• **Problem to solve**
Look through the data and write out every line with the word "Task" in it.

□ □ □

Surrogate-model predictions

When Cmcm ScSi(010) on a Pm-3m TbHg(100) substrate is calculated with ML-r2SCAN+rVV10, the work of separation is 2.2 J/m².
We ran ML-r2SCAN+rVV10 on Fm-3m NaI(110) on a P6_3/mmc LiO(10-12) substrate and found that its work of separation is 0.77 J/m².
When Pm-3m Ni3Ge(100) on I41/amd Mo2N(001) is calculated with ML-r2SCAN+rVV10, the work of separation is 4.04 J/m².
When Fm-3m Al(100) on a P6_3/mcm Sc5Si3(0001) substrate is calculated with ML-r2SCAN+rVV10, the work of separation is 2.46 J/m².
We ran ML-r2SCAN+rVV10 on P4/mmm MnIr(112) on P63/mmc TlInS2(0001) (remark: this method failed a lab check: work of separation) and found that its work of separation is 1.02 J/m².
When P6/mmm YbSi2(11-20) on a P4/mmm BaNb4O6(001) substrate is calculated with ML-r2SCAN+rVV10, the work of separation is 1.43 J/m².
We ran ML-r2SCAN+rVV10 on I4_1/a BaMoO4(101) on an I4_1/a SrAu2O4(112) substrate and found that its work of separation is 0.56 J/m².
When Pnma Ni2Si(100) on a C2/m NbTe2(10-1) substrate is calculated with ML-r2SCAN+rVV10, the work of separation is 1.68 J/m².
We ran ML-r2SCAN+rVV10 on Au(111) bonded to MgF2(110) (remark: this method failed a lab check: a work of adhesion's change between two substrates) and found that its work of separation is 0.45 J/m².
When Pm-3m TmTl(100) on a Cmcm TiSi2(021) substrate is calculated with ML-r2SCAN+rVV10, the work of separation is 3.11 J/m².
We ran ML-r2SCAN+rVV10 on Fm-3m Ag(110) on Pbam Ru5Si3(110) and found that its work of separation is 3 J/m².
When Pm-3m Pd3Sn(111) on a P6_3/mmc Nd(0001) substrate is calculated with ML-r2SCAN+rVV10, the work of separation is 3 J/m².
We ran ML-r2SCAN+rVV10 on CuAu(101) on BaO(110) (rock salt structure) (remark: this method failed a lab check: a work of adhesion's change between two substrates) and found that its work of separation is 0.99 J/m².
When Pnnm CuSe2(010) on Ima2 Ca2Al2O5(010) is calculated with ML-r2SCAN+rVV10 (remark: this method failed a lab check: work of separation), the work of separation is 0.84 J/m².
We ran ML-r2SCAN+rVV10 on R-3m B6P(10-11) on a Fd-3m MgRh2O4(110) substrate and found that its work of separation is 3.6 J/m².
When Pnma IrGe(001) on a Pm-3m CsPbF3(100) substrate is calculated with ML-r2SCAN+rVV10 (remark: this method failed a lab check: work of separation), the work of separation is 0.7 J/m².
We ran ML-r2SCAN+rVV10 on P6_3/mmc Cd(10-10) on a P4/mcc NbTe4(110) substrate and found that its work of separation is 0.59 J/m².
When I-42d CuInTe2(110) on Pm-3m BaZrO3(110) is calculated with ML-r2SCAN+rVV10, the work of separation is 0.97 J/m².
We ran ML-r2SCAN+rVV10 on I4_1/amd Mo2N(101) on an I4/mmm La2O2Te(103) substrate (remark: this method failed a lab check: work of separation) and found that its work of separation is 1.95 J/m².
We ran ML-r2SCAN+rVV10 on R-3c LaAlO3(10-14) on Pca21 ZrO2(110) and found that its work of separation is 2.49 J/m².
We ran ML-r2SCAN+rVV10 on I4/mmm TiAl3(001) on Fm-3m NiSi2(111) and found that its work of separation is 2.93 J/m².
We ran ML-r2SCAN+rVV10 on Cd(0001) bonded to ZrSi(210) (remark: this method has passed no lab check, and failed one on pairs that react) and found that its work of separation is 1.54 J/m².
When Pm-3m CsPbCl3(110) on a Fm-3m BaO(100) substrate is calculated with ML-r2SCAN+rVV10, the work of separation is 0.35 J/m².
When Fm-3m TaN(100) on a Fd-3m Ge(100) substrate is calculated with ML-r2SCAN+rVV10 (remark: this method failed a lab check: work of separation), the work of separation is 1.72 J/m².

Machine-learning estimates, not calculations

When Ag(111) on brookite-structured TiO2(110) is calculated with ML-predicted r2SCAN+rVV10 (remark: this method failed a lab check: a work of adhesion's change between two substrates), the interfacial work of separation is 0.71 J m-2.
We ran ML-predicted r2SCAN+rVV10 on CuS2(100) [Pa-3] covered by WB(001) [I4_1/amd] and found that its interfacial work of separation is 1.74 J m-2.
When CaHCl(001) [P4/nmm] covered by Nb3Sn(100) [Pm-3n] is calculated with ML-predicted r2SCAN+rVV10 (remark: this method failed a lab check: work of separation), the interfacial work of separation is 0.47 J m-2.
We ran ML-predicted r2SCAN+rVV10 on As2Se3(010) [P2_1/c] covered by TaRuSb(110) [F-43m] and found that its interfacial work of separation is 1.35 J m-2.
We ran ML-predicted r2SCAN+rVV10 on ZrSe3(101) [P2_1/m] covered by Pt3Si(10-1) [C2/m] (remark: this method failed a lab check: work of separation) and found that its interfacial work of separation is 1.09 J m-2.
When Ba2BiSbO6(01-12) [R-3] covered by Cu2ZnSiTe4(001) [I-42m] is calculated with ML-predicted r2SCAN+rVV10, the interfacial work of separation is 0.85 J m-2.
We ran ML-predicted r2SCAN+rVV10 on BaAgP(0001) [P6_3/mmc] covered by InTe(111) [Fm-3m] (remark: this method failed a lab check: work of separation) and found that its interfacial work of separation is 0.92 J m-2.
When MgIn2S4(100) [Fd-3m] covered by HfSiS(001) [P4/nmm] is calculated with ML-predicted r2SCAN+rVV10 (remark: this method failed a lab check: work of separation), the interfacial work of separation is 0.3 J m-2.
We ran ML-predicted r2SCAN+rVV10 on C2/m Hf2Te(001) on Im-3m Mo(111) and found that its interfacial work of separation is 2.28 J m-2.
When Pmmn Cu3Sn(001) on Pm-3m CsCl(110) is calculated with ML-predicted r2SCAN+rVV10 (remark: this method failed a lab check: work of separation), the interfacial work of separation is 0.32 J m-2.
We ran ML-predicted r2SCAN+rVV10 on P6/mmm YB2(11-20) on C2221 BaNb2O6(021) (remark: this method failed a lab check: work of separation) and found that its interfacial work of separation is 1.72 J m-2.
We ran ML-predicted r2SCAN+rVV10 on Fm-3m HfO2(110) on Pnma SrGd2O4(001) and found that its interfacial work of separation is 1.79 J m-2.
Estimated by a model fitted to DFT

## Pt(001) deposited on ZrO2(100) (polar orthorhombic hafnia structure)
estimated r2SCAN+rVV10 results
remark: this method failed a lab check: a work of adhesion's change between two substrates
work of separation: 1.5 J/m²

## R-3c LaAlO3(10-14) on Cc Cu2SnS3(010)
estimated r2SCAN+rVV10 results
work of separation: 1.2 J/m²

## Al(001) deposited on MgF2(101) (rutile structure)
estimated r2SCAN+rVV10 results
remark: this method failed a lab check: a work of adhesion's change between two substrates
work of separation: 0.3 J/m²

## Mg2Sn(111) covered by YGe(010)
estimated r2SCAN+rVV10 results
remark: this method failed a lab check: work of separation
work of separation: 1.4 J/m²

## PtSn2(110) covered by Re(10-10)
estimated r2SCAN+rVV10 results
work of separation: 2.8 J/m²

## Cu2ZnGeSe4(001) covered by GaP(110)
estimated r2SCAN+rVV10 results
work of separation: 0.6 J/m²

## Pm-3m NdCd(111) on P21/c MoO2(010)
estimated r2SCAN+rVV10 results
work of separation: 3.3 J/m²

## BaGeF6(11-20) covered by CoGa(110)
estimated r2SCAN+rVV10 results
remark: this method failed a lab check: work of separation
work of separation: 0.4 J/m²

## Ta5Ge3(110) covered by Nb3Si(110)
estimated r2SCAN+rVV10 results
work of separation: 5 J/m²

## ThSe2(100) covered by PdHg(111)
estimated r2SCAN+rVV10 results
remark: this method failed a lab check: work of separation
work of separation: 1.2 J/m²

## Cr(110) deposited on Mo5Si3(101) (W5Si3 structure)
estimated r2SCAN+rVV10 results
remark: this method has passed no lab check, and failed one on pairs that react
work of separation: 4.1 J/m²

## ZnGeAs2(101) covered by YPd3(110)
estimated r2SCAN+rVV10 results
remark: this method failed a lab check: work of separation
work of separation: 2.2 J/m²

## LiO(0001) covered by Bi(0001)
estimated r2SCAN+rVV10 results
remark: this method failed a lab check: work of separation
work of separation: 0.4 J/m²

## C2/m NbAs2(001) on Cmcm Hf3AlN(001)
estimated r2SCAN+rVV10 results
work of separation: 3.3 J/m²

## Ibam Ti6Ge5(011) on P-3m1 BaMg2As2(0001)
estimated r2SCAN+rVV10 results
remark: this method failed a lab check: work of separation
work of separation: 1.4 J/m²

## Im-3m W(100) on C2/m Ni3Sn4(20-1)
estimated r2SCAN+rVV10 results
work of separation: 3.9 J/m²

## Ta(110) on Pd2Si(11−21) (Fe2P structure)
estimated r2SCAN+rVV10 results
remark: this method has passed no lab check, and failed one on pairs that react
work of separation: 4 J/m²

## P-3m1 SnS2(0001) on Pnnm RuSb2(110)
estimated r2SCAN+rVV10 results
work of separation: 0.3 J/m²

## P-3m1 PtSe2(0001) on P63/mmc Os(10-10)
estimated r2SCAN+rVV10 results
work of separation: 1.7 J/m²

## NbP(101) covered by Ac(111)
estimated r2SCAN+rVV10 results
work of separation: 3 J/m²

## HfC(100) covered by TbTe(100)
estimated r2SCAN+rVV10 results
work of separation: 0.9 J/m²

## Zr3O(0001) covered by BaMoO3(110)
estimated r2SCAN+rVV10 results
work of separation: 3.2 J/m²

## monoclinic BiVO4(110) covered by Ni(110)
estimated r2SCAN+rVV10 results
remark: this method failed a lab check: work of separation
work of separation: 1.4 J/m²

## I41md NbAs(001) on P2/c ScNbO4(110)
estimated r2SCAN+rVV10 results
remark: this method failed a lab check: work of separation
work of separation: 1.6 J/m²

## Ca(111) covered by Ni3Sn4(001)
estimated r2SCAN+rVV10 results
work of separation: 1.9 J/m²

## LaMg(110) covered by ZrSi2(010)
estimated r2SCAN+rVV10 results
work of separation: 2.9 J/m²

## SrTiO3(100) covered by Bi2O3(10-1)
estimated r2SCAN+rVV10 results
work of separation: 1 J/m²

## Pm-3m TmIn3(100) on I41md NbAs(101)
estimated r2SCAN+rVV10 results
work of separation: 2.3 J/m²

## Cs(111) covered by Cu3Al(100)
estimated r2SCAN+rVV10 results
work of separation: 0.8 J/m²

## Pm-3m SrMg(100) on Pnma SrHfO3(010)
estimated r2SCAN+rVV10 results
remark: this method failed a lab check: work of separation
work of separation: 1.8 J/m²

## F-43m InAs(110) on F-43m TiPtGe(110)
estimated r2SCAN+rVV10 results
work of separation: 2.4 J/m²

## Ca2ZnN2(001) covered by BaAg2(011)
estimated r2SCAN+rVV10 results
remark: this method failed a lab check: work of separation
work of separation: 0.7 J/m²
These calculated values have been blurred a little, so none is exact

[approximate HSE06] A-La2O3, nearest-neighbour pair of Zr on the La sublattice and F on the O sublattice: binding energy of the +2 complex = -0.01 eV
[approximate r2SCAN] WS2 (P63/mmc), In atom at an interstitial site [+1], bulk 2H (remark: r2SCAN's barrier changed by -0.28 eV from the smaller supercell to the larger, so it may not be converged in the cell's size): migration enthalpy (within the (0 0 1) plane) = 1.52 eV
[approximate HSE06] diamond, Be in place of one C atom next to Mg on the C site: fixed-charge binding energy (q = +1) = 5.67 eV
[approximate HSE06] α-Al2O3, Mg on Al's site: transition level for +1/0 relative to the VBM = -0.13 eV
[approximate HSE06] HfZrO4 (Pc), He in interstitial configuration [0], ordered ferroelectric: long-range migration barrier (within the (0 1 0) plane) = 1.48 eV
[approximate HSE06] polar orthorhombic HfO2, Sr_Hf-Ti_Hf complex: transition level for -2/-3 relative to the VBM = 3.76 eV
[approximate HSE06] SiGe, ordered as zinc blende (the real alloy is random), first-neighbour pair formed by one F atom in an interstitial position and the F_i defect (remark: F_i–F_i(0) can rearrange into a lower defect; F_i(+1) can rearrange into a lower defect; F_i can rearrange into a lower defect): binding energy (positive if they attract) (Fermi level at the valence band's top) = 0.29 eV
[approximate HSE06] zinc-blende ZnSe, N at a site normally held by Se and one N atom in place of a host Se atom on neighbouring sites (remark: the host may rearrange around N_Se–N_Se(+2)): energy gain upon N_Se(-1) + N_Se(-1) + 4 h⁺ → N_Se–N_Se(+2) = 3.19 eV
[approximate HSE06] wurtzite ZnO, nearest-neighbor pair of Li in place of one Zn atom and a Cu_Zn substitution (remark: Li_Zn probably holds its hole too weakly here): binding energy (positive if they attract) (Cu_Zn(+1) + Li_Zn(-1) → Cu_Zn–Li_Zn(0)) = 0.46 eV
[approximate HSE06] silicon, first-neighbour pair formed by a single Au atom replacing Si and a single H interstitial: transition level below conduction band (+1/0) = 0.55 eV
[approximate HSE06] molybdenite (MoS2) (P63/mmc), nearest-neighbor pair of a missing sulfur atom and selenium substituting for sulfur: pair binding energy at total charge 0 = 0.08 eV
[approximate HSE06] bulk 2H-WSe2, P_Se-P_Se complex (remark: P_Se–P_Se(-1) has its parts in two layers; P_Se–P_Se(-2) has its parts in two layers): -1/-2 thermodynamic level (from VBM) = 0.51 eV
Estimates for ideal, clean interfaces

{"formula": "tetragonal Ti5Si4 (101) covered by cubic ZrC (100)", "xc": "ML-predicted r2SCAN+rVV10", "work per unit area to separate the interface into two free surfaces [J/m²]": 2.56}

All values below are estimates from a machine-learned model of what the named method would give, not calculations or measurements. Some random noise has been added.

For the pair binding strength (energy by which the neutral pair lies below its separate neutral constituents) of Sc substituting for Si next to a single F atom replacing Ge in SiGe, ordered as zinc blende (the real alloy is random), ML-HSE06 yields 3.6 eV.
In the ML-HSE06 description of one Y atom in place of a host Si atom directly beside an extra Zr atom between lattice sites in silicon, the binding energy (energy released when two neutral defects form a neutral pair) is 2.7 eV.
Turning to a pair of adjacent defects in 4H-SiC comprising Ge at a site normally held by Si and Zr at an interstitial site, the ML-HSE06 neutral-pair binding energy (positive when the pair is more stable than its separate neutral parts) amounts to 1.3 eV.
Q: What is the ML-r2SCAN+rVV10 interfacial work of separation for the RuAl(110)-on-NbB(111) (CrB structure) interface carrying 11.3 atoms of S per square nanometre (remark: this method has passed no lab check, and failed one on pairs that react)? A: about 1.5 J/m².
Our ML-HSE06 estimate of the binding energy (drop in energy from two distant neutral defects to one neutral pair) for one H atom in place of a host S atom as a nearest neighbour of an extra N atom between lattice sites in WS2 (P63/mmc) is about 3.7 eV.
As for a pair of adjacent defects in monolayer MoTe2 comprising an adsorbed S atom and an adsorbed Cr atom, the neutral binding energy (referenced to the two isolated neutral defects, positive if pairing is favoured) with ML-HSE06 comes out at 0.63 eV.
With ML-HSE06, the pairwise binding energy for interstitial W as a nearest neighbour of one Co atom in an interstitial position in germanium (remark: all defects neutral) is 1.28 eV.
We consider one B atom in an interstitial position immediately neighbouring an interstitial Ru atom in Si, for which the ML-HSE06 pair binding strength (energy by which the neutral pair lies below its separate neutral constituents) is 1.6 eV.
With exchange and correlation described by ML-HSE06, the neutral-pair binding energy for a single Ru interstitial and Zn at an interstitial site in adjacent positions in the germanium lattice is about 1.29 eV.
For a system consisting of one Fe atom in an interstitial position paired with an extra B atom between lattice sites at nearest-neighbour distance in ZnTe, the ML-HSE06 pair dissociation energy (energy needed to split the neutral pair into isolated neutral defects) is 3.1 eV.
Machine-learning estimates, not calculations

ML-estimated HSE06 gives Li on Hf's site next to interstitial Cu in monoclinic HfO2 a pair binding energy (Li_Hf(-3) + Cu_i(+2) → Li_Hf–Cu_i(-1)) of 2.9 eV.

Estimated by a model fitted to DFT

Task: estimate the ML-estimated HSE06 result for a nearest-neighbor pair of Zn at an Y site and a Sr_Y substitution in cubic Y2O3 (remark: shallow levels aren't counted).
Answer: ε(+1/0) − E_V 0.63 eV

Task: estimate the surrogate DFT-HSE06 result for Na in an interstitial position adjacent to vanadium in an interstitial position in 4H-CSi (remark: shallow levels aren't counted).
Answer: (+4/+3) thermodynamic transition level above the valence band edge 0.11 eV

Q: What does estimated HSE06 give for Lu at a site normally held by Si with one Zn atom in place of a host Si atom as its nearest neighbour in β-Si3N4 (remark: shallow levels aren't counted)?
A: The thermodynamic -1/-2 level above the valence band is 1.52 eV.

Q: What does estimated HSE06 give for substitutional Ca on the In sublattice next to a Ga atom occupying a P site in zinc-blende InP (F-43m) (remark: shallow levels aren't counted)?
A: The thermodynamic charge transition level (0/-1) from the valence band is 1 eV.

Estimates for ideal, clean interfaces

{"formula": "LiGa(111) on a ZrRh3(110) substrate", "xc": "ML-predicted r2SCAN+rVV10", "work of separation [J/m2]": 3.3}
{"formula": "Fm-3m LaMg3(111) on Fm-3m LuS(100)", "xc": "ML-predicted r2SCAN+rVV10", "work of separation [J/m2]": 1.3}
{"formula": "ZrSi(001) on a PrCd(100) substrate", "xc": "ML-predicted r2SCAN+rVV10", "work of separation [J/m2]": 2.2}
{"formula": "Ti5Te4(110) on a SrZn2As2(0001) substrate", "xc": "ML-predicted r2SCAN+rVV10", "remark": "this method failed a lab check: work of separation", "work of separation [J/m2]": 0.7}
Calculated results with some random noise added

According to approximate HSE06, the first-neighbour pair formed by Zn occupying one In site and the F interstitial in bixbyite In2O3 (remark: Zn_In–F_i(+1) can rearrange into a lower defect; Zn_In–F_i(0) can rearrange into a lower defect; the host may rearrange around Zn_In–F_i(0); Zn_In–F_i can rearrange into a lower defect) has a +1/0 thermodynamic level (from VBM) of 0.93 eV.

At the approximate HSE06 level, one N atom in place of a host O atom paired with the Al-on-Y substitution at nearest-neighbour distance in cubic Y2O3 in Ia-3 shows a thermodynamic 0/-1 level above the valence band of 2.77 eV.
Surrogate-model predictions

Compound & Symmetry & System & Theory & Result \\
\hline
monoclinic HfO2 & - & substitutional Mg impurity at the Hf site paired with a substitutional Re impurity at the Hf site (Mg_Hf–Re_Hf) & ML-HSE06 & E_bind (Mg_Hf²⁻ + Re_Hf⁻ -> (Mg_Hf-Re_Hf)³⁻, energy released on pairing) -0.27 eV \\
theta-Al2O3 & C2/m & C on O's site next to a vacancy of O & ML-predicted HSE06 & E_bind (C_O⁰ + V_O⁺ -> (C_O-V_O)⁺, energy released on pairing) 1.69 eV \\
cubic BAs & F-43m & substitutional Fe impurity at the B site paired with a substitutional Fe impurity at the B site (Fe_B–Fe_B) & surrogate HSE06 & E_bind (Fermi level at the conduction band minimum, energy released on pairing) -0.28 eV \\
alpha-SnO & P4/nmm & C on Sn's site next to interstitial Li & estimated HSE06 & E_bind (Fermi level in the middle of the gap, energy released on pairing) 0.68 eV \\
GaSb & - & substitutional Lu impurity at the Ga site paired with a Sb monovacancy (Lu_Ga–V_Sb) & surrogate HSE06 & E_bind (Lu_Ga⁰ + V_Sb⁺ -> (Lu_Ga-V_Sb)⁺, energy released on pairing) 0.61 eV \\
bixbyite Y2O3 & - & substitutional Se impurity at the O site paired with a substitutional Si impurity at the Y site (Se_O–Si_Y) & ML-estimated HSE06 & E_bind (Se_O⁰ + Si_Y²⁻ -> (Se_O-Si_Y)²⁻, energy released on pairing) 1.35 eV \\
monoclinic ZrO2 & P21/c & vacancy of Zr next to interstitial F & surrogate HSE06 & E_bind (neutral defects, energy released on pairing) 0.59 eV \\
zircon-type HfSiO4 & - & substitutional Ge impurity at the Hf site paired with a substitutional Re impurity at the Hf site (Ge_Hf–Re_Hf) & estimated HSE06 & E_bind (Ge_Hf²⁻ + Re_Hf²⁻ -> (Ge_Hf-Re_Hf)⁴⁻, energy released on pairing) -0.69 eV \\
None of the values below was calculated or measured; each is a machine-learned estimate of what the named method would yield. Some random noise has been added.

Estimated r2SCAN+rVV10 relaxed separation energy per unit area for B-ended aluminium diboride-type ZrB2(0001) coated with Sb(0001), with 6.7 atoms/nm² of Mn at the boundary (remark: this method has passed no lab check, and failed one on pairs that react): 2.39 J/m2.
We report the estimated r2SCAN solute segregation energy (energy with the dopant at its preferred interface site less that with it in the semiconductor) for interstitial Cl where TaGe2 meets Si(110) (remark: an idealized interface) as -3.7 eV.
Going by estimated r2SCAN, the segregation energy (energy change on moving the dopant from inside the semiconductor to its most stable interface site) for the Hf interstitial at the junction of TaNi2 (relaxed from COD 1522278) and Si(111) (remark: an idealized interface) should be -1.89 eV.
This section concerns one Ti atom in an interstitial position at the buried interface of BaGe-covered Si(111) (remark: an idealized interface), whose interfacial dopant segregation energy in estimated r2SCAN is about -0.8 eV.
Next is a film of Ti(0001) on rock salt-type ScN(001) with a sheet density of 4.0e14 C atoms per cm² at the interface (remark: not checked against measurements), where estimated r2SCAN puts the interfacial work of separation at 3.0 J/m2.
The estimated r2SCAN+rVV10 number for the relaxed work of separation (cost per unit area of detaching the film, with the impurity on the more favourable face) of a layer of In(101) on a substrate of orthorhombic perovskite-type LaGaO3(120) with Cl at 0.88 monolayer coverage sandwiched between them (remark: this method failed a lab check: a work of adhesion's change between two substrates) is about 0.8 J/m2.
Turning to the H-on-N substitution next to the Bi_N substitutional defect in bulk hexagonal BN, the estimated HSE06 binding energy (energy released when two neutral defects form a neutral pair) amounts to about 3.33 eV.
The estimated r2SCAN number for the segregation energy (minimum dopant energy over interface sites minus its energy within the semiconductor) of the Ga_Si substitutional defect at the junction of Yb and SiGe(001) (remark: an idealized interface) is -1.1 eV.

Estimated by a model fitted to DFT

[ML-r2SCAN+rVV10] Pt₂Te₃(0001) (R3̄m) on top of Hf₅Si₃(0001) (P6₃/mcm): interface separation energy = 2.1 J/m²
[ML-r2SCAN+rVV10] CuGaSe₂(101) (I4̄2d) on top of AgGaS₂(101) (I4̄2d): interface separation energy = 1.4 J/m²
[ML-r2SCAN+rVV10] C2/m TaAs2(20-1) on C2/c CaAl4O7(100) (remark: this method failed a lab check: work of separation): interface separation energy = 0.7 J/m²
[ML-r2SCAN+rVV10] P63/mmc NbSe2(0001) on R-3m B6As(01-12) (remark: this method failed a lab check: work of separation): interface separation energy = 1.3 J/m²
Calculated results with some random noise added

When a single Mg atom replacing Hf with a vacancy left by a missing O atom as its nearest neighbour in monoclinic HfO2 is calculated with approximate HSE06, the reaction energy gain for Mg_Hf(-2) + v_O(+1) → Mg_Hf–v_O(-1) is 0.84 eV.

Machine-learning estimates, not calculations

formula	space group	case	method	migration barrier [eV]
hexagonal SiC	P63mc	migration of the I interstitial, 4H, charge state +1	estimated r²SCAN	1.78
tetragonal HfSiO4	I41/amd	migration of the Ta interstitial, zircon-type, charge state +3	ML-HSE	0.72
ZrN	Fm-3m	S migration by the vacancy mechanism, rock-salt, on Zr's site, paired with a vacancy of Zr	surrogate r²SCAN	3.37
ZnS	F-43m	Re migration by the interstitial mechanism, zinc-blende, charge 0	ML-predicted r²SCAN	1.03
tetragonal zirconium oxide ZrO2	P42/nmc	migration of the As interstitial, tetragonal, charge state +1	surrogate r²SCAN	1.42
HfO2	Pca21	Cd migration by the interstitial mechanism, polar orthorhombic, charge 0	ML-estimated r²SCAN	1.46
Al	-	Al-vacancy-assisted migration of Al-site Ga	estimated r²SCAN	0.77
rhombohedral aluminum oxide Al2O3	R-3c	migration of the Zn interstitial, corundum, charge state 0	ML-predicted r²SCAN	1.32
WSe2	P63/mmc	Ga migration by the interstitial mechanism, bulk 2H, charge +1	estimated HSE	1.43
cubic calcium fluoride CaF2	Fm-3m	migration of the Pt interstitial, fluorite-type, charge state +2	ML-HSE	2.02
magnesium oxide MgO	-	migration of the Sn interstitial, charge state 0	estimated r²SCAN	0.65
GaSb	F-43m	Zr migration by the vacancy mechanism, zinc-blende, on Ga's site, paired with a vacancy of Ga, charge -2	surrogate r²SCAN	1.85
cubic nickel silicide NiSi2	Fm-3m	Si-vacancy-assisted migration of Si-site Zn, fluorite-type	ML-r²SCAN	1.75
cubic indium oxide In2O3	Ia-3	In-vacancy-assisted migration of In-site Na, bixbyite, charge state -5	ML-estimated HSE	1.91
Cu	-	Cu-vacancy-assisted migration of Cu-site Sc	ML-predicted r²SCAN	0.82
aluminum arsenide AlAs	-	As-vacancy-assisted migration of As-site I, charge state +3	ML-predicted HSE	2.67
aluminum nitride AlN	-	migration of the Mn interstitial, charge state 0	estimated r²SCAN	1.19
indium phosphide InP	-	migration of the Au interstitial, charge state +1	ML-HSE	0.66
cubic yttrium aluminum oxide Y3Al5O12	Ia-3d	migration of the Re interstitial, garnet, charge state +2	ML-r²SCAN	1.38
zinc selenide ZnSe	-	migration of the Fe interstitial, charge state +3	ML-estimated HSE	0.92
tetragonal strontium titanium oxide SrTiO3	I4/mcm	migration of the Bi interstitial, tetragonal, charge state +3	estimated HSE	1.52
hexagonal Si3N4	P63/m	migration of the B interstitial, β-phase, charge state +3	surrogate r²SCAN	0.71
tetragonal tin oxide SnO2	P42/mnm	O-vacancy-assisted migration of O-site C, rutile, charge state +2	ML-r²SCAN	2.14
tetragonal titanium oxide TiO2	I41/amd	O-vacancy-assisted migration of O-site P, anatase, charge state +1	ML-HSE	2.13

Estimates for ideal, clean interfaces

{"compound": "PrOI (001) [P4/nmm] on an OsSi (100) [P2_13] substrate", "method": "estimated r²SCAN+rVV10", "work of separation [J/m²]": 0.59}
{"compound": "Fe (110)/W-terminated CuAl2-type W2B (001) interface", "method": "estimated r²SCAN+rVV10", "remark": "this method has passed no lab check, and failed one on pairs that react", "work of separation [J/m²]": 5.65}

□ □ □

• **Written answer**
Task: estimate the ML-estimated HSE06 result for a nearest-neighbor pair of Zn at an Y site and a Sr_Y substitution in cubic Y2O3 (remark: shallow levels aren't counted).
Task: estimate the surrogate DFT-HSE06 result for Na in an interstitial position adjacent to vanadium in an interstitial position in 4H-CSi (remark: shallow levels aren't counted).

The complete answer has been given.